# Assignment
Include in the output exactly the lines from the opening of the data through the line containing "meV per atom |", and nothing more.

# Records supplied
+--

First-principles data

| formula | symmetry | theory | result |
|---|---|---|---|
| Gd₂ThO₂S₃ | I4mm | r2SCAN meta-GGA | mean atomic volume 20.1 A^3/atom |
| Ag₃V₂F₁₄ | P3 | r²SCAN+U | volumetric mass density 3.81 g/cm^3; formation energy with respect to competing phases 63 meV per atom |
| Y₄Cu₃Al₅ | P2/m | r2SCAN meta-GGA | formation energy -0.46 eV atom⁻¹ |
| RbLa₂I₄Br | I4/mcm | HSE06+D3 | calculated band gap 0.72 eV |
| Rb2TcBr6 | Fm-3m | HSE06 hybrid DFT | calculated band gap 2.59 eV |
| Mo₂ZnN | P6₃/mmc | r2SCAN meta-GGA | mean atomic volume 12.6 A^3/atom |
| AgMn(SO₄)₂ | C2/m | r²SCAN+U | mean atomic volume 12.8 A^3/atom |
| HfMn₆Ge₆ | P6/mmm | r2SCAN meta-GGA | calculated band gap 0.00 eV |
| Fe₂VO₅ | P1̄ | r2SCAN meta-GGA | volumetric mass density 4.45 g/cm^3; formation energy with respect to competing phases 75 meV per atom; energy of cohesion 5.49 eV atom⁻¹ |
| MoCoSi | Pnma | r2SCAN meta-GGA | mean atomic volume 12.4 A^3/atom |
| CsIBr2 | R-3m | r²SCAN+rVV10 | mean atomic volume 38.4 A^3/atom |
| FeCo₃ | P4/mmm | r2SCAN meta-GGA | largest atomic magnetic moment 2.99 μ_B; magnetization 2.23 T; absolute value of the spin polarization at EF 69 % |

+--

# Solution to the exercise
First-principles data

| formula | symmetry | theory | result |
|---|---|---|---|
| Gd₂ThO₂S₃ | I4mm | r2SCAN meta-GGA | mean atomic volume 20.1 A^3/atom |
| Ag₃V₂F₁₄ | P3 | r²SCAN+U | volumetric mass density 3.81 g/cm^3; formation energy with respect to competing phases 63 meV per atom |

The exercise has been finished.